» DESCRIPTION OF THE TASK:
Transcribe exactly the span of lines that begins the records and ends with the line holding "At the a collision-limit estimate on ωB97M-V//PBE0-D3(BJ)", both boundary lines included.

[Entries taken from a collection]

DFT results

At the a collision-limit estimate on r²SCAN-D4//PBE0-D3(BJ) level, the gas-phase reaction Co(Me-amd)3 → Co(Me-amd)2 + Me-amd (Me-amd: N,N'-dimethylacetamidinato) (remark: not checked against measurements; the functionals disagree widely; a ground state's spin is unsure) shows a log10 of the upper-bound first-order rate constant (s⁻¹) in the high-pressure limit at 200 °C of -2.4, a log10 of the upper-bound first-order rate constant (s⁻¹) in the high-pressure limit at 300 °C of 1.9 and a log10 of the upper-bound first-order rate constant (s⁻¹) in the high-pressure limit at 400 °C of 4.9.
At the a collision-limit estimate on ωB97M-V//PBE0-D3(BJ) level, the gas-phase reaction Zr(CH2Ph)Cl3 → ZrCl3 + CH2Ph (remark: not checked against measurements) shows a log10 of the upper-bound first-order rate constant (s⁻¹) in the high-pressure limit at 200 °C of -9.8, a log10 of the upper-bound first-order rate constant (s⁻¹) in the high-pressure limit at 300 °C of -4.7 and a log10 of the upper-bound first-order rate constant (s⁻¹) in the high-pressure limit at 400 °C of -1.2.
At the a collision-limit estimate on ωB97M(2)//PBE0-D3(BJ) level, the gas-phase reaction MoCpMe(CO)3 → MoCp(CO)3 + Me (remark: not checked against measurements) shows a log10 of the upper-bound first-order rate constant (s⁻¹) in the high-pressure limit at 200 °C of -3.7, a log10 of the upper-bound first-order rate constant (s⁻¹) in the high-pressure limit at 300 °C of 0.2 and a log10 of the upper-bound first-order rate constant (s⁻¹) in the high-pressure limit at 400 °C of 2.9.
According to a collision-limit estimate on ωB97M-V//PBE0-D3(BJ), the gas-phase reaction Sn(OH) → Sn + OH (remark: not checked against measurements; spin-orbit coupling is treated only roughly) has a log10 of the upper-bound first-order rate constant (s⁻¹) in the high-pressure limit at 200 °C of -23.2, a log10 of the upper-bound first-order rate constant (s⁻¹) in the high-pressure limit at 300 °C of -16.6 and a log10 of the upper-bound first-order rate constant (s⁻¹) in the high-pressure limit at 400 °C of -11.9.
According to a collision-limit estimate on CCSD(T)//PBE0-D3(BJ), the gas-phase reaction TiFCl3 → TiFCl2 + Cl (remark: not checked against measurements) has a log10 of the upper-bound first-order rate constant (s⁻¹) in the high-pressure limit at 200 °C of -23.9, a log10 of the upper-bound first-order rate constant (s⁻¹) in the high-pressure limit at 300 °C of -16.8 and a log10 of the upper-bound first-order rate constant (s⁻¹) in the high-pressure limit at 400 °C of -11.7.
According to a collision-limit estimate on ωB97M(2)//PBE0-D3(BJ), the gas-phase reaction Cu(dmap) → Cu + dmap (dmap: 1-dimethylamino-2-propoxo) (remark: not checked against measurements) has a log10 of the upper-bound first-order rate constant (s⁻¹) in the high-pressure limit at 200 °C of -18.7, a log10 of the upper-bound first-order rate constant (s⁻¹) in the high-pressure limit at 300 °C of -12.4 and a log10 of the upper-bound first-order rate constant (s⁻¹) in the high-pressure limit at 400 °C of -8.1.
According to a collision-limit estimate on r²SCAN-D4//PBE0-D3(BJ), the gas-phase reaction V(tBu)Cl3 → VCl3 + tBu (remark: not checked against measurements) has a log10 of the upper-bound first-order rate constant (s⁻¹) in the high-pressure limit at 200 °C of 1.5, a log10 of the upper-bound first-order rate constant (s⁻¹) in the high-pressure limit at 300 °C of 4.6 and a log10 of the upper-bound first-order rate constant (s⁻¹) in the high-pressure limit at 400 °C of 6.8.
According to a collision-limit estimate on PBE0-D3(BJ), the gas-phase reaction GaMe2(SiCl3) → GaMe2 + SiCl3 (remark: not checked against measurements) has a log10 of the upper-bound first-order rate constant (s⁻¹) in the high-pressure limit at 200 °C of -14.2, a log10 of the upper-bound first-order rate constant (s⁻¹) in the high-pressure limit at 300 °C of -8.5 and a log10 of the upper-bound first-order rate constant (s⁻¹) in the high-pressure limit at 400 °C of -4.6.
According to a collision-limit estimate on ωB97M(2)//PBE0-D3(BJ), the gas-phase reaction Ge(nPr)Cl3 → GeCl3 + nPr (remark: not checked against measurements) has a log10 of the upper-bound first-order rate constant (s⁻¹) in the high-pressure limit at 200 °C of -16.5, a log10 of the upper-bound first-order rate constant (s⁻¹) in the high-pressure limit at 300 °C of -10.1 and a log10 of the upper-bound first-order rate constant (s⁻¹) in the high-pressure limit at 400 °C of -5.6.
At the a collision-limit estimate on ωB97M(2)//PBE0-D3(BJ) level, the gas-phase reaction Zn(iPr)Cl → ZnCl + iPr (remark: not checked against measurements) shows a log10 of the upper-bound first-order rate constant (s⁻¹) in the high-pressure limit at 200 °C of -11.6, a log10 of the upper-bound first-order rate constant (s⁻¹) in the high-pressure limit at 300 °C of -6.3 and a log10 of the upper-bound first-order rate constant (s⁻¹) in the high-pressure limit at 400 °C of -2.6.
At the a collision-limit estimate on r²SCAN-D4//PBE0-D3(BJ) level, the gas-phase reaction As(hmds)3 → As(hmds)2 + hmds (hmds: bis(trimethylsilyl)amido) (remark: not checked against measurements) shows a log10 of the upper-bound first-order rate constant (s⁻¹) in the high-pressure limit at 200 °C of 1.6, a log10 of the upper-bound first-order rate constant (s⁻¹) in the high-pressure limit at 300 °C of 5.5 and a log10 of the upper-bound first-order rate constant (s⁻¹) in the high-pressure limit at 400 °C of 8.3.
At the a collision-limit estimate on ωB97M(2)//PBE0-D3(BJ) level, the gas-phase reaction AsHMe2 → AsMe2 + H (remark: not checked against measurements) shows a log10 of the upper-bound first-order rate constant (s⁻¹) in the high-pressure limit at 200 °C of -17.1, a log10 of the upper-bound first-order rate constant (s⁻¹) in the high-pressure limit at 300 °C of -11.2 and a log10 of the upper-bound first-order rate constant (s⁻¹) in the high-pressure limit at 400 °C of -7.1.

» ANSWER BOX:
DFT results

At the a collision-limit estimate on r²SCAN-D4//PBE0-D3(BJ) level, the gas-phase reaction Co(Me-amd)3 → Co(Me-amd)2 + Me-amd (Me-amd: N,N'-dimethylacetamidinato) (remark: not checked against measurements; the functionals disagree widely; a ground state's spin is unsure) shows a log10 of the upper-bound first-order rate constant (s⁻¹) in the high-pressure limit at 200 °C of -2.4, a log10 of the upper-bound first-order rate constant (s⁻¹) in the high-pressure limit at 300 °C of 1.9 and a log10 of the upper-bound first-order rate constant (s⁻¹) in the high-pressure limit at 400 °C of 4.9.
At the a collision-limit estimate on ωB97M-V//PBE0-D3(BJ) level, the gas-phase reaction Zr(CH2Ph)Cl3 → ZrCl3 + CH2Ph (remark: not checked against measurements) shows a log10 of the upper-bound first-order rate constant (s⁻¹) in the high-pressure limit at 200 °C of -9.8, a log10 of the upper-bound first-order rate constant (s⁻¹) in the high-pressure limit at 300 °C of -4.7 and a log10 of the upper-bound first-order rate constant (s⁻¹) in the high-pressure limit at 400 °C of -1.2.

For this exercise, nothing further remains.